PROMPT ▸
Whenever a line below holds the word "first", copy that line.

Start of SOURCE INFORMATION

Relaxed structures from a DFT study of the reaction Ge2H6(g) → GeH3* + GeH3* (dissociative adsorption; the two halves go to facing atoms of two dimer rows) at whichever two nearby dimer atoms give the lowest path (bare Ge and bare Ge) on clean Si(001)-2×1, with its top layer of Ge

They can include metastable forms and reference structures, such as a clean host or a free molecule. Learned potentials proposed many of the starting structures, and made any amorphous part.

A slab (Ge16H32Si96), relaxed in r2SCAN+rVV10 with the first 64 atoms held:
144
Lattice="15.3748 0 0 0 15.3748 0 0 0 27.5" pbc="T T F"
H 1.922 0.789 6
H 5.766 0.789 6
H 9.609 0.789 6
H 13.453 0.789 6
H 1.922 3.055 6
H 5.766 3.055 6
H 9.609 3.055 6
H 13.453 3.055 6
H 1.922 4.633 6
H 5.766 4.633 6
H 9.609 4.633 6
H 13.453 4.633 6
H 1.922 6.899 6
H 5.766 6.899 6
H 9.609 6.899 6
H 13.453 6.899 6
H 1.922 8.476 6
H 5.766 8.476 6
H 9.609 8.476 6
H 13.453 8.476 6
H 1.922 10.742 6
H 5.766 10.742 6
H 9.609 10.742 6
H 13.453 10.742 6
H 1.922 12.32 6
H 5.766 12.32 6
H 9.609 12.32 6
H 13.453 12.32 6
H 1.922 14.586 6
H 5.766 14.586 6
H 9.609 14.586 6
H 13.453 14.586 6
Si 1.922 1.922 6.968
Si 5.766 1.922 6.968
Si 9.609 1.922 6.968
Si 13.453 1.922 6.968
Si 1.922 5.766 6.968
Si 5.766 5.766 6.968
Si 9.609 5.766 6.968
Si 13.453 5.766 6.968
Si 1.922 9.609 6.968
Si 5.766 9.609 6.968
Si 9.609 9.609 6.968
Si 13.453 9.609 6.968
Si 1.922 13.453 6.968
Si 5.766 13.453 6.968
Si 9.609 13.453 6.968
Si 13.453 13.453 6.968
Si 0 1.922 8.327
Si 3.844 1.922 8.327
Si 7.687 1.922 8.327
Si 11.531 1.922 8.327
Si 0 5.766 8.327
Si 3.844 5.766 8.327
Si 7.687 5.766 8.327
Si 11.531 5.766 8.327
Si 0 9.609 8.327
Si 3.844 9.609 8.327
Si 7.687 9.609 8.327
Si 11.531 9.609 8.327
Si 0 13.453 8.327
Si 3.844 13.453 8.327
Si 7.687 13.453 8.327
Si 11.531 13.453 8.327
Si 3.895 0 9.684
Si 7.674 0 9.685
Si 11.583 0.001 9.684
Si 15.362 0 9.684
Si 3.857 3.845 9.682
Si 7.635 3.843 9.685
Si 11.543 3.844 9.684
Si 15.323 3.844 9.683
Si 3.895 7.688 9.684
Si 7.674 7.686 9.684
Si 11.583 7.687 9.684
Si 15.362 7.689 9.684
Si 3.859 11.531 9.683
Si 7.636 11.53 9.684
Si 11.544 11.532 9.683
Si 15.323 11.531 9.684
Si 1.946 0 10.964
Si 1.899 3.846 10.962
Si 9.585 3.841 10.963
Si 1.946 7.689 10.961
Si 9.633 7.685 10.963
Si 1.898 11.533 10.961
Si 9.586 11.526 10.961
Si 9.633 15.372 10.964
Si 5.791 0.001 11.12
Si 13.478 0.002 11.118
Si 5.739 3.843 11.119
Si 13.427 3.844 11.119
Si 5.791 7.687 11.119
Si 13.478 7.688 11.118
Si 5.741 11.531 11.12
Si 13.427 11.533 11.118
Si 1.92 1.924 12.296
Si 9.607 1.92 12.301
Si 1.922 5.767 12.298
Si 9.609 5.764 12.3
Si 1.92 9.611 12.298
Si 9.608 9.605 12.298
Si 9.608 13.447 12.296
Si 1.922 13.452 12.3
Si 5.763 1.923 12.515
Si 13.453 1.923 12.513
Si 5.763 5.766 12.515
Si 13.452 5.765 12.513
Si 5.766 9.609 12.514
Si 13.451 9.61 12.511
Si 5.767 13.453 12.514
Si 13.452 13.455 12.513
Si 3.767 1.793 13.791
Si 11.457 1.796 13.79
Si 0.073 2.051 13.789
Si 7.757 2.053 13.795
Si 0.074 5.636 13.788
Si 7.759 5.638 13.79
Si 3.768 5.895 13.793
Si 11.459 5.9 13.79
Si 3.77 9.479 13.789
Si 11.456 9.48 13.79
Si 0.07 9.737 13.788
Si 7.76 9.736 13.791
Si 0.072 13.323 13.792
Si 7.763 13.326 13.787
Si 3.772 13.582 13.791
Si 11.457 13.585 13.79
Ge 8.621 0.004 14.599
Ge 2.906 3.844 14.603
Ge 10.597 3.848 14.597
Ge 0.936 7.688 14.597
Ge 8.622 7.687 14.602
Ge 2.91 11.53 14.598
Ge 10.595 11.533 14.598
Ge 0.934 15.373 14.601
Ge 3.317 -0.001 15.404
Ge 11.001 0.003 15.401
Ge 0.523 3.844 15.401
Ge 8.214 3.848 15.405
Ge 3.314 7.689 15.404
Ge 11.006 7.689 15.408
Ge 0.525 11.527 15.405
Ge 8.213 11.533 15.401

A slab (Ge18H38Si96), relaxed in r2SCAN+rVV10 with the first 64 atoms held:
152
Lattice="15.3748 0 0 0 15.3748 0 0 0 27.5" pbc="T T F"
H 1.922 0.789 6
H 5.766 0.789 6
H 9.609 0.789 6
H 13.453 0.789 6
H 1.922 3.055 6
H 5.766 3.055 6
H 9.609 3.055 6
H 13.453 3.055 6
H 1.922 4.633 6
H 5.766 4.633 6
H 9.609 4.633 6
H 13.453 4.633 6
H 1.922 6.899 6
H 5.766 6.899 6
H 9.609 6.899 6
H 13.453 6.899 6
H 1.922 8.476 6
H 5.766 8.476 6
H 9.609 8.476 6
H 13.453 8.476 6
H 1.922 10.742 6
H 5.766 10.742 6
H 9.609 10.742 6
H 13.453 10.742 6
H 1.922 12.32 6
H 5.766 12.32 6
H 9.609 12.32 6
H 13.453 12.32 6
H 1.922 14.586 6
H 5.766 14.586 6
H 9.609 14.586 6
H 13.453 14.586 6
Si 1.922 1.922 6.968
Si 5.766 1.922 6.968
Si 9.609 1.922 6.968
Si 13.453 1.922 6.968
Si 1.922 5.766 6.968
Si 5.766 5.766 6.968
Si 9.609 5.766 6.968
Si 13.453 5.766 6.968
Si 1.922 9.609 6.968
Si 5.766 9.609 6.968
Si 9.609 9.609 6.968
Si 13.453 9.609 6.968
Si 1.922 13.453 6.968
Si 5.766 13.453 6.968
Si 9.609 13.453 6.968
Si 13.453 13.453 6.968
Si 0 1.922 8.327
Si 3.844 1.922 8.327
Si 7.687 1.922 8.327
Si 11.531 1.922 8.327
Si 0 5.766 8.327
Si 3.844 5.766 8.327
Si 7.687 5.766 8.327
Si 11.531 5.766 8.327
Si 0 9.609 8.327
Si 3.844 9.609 8.327
Si 7.687 9.609 8.327
Si 11.531 9.609 8.327
Si 0 13.453 8.327
Si 3.844 13.453 8.327
Si 7.687 13.453 8.327
Si 11.531 13.453 8.327
Si 3.894 -0.001 9.686
Si 7.677 0 9.685
Si 11.586 -0.001 9.688
Si 15.365 -0.001 9.689
Si 3.855 3.844 9.684
Si 7.638 3.845 9.687
Si 11.541 3.845 9.689
Si 15.32 3.845 9.688
Si 3.889 7.686 9.682
Si 7.675 7.686 9.68
Si 11.582 7.685 9.684
Si 15.352 7.684 9.679
Si 3.856 11.533 9.68
Si 7.643 11.533 9.682
Si 11.554 11.535 9.679
Si 15.323 11.533 9.685
Si 9.634 0.003 10.968
Si 1.897 3.84 10.967
Si 9.584 3.852 10.975
Si 1.932 7.676 10.953
Si 9.631 7.685 10.96
Si 1.9 11.532 10.96
Si 9.6 11.542 10.953
Si 1.948 15.366 10.975
Si 5.792 0.001 11.118
Si 5.739 3.842 11.118
Si 13.424 3.847 11.129
Si 5.789 7.681 11.108
Si 13.475 7.687 11.125
Si 5.742 11.538 11.107
Si 13.431 11.531 11.125
Si 13.482 15.372 11.128
Si 1.923 1.919 12.305
Si 9.609 1.924 12.306
Si 1.916 5.764 12.304
Si 9.597 5.776 12.317
Si 1.908 9.598 12.272
Si 9.622 9.619 12.272
Si 1.935 13.442 12.316
Si 9.616 13.453 12.304
Si 5.766 1.922 12.515
Si 13.453 1.922 12.522
Si 5.761 5.764 12.512
Si 13.44 5.771 12.53
Si 5.765 9.61 12.484
Si 13.452 9.609 12.523
Si 13.466 13.448 12.529
Si 5.77 13.453 12.513
Si 3.758 9.469 13.723
Si 7.773 9.751 13.722
Si 3.773 1.791 13.797
Si 11.455 1.802 13.8
Si 0.076 2.043 13.8
Si 7.758 2.053 13.797
Si 0.069 5.635 13.802
Si 7.746 5.645 13.8
Si 3.77 5.89 13.793
Si 11.44 5.915 13.814
Si 11.447 9.476 13.794
Si 0.084 9.741 13.794
Si 0.091 13.306 13.813
Si 7.762 13.328 13.794
Si 3.785 13.572 13.801
Si 11.463 13.586 13.802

End of SOURCE INFORMATION

ANSWER TO THIS TASK ▸
A slab (Ge16H32Si96), relaxed in r2SCAN+rVV10 with the first 64 atoms held:
A slab (Ge18H38Si96), relaxed in r2SCAN+rVV10 with the first 64 atoms held:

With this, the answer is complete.